WHAT YOU SHOULD DO — Please output, without any change, the lines of the material below from the very first through the one with "8. hexagonal AgBaPb".

SUPPLIED DATA —
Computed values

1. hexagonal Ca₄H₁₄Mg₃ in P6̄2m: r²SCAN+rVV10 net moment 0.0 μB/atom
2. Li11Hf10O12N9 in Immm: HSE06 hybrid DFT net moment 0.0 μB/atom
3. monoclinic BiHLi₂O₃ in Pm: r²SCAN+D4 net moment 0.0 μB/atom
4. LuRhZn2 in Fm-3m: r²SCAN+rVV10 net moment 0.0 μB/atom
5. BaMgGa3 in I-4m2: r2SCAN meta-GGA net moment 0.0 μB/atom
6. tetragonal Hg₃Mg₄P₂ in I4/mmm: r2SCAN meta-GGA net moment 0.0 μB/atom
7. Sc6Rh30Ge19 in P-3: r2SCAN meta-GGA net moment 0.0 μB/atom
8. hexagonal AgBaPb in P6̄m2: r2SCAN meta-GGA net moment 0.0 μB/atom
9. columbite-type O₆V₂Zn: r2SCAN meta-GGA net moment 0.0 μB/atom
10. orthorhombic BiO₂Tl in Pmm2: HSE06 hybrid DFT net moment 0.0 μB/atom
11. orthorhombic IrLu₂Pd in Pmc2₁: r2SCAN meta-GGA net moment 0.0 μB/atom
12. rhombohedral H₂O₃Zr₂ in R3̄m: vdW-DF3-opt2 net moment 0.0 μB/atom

EXERCISE OUTPUT —
Computed values

1. hexagonal Ca₄H₁₄Mg₃ in P6̄2m: r²SCAN+rVV10 net moment 0.0 μB/atom
2. Li11Hf10O12N9 in Immm: HSE06 hybrid DFT net moment 0.0 μB/atom
3. monoclinic BiHLi₂O₃ in Pm: r²SCAN+D4 net moment 0.0 μB/atom
4. LuRhZn2 in Fm-3m: r²SCAN+rVV10 net moment 0.0 μB/atom
5. BaMgGa3 in I-4m2: r2SCAN meta-GGA net moment 0.0 μB/atom
6. tetragonal Hg₃Mg₄P₂ in I4/mmm: r2SCAN meta-GGA net moment 0.0 μB/atom
7. Sc6Rh30Ge19 in P-3: r2SCAN meta-GGA net moment 0.0 μB/atom
8. hexagonal AgBaPb in P6̄m2: r2SCAN meta-GGA net moment 0.0 μB/atom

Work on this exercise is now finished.